» Task prompt: If a line contains "strain of +0.5%", it is the last one to write out; begin with the first line of the records and copy each exactly.
^^^^
{"formula": "In₄AlP₄As", "sg": "R3m", "case": "under biaxial strain of -2% in the (11-20) plane", "xc": "mBEEF", "theoretical smallest direct gap [eV]": 1.101}
{"formula": "BaHfN₂O₈", "sg": "P-3", "xc": "GGA-PBEsol", "theoretical smallest direct gap [eV]": 4.095}
{"formula": "MgHg3Te4", "sg": "P-4m2", "xc": "HSE", "theoretical smallest direct gap [eV]": 0.649, "hole mass (harmonic mean over directions) [m_e]": 0.133}
{"formula": "AuCuO", "sg": "P2₁/m", "case": "under biaxial strain of -0.5% in the (100) plane", "xc": "HSEsol", "theoretical smallest direct gap [eV]": 1.433}
{"formula": "Mg2C", "sg": "Fm-3m", "case": "-2.25% biaxial strain in the (001) plane, other dimensions held", "xc": "HSE", "theoretical smallest direct gap [eV]": 2.659, "hole mass (harmonic mean over directions) [m_e]": 0.643, "energy relative to the unstrained cell [meV/atom]": 13.33, "mean in-plane stress, positive in tension [GPa]": -7.522}
{"formula": "MgCdZnSe₃", "sg": "P6₃mc", "case": "at 6 GPa", "xc": "HSE", "theoretical smallest direct gap [eV]": 2.353, "hole mass (harmonic mean over directions) [m_e]": 0.512}
{"formula": "monoclinic WO₃", "sg": "P2₁/c", "case": "under biaxial strain of +0.5% in the (010) plane", "xc": "rev-vdW-DF2", "theoretical smallest direct gap [eV]": 1.389, "experiment": "unstrained WO3 (P21/c): smallest direct gap 3.5 eV (direct optical gap, photoelectrochemical)"}
{"formula": "YGaO₃", "sg": "Imma", "xc": "HSE03", "theoretical smallest direct gap [eV]": 5.440}
{"formula": "In2ZrBr2I4", "sg": "C2/m", "xc": "r2SCAN0", "theoretical smallest direct gap [eV]": 3.447}
{"formula": "KAuS₂", "sg": "Cmcm", "xc": "DD-r2SCANH", "theoretical smallest direct gap [eV]": 2.936}
{"formula": "HfZrMo₄O₁₆", "sg": "C2", "xc": "HSE", "theoretical smallest direct gap [eV]": 4.415, "median energy of the optical transitions [eV]": 8.309}
{"formula": "Hf₂TiS₆", "sg": "C2/m", "xc": "DFT-LDA", "theoretical smallest direct gap [eV]": 0.384}
{"formula": "HfTi2SiO8", "sg": "Pmmn", "case": "on the lattice of HfSn2SiO8", "xc": "HSE", "theoretical smallest direct gap [eV]": 3.106, "median energy of the optical transitions [eV]": 7.860}
{"formula": "La₂Zr₂O₇", "sg": "Fd-3m", "case": "under biaxial strain of -1% in the (001) plane", "xc": "HISS", "theoretical smallest direct gap [eV]": 6.439}
{"formula": "C₂₂H₁₀Cl₄N₂", "sg": "P-1", "case": "at 4 GPa", "xc": "optB86b-vdW", "theoretical smallest direct gap [eV]": 1.322}
{"formula": "Pb₄Ga₄GeS₁₂", "sg": "P-42₁c", "xc": "GW (G₀W₀@PBE)", "theoretical smallest direct gap [eV]": 3.079, "experiment": "band gap 2.35 eV (tetragonal, approximate)"}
^^^^
» Written solution:
{"formula": "In₄AlP₄As", "sg": "R3m", "case": "under biaxial strain of -2% in the (11-20) plane", "xc": "mBEEF", "theoretical smallest direct gap [eV]": 1.101}
{"formula": "BaHfN₂O₈", "sg": "P-3", "xc": "GGA-PBEsol", "theoretical smallest direct gap [eV]": 4.095}
{"formula": "MgHg3Te4", "sg": "P-4m2", "xc": "HSE", "theoretical smallest direct gap [eV]": 0.649, "hole mass (harmonic mean over directions) [m_e]": 0.133}
{"formula": "AuCuO", "sg": "P2₁/m", "case": "under biaxial strain of -0.5% in the (100) plane", "xc": "HSEsol", "theoretical smallest direct gap [eV]": 1.433}
{"formula": "Mg2C", "sg": "Fm-3m", "case": "-2.25% biaxial strain in the (001) plane, other dimensions held", "xc": "HSE", "theoretical smallest direct gap [eV]": 2.659, "hole mass (harmonic mean over directions) [m_e]": 0.643, "energy relative to the unstrained cell [meV/atom]": 13.33, "mean in-plane stress, positive in tension [GPa]": -7.522}
{"formula": "MgCdZnSe₃", "sg": "P6₃mc", "case": "at 6 GPa", "xc": "HSE", "theoretical smallest direct gap [eV]": 2.353, "hole mass (harmonic mean over directions) [m_e]": 0.512}
{"formula": "monoclinic WO₃", "sg": "P2₁/c", "case": "under biaxial strain of +0.5% in the (010) plane", "xc": "rev-vdW-DF2", "theoretical smallest direct gap [eV]": 1.389, "experiment": "unstrained WO3 (P21/c): smallest direct gap 3.5 eV (direct optical gap, photoelectrochemical)"}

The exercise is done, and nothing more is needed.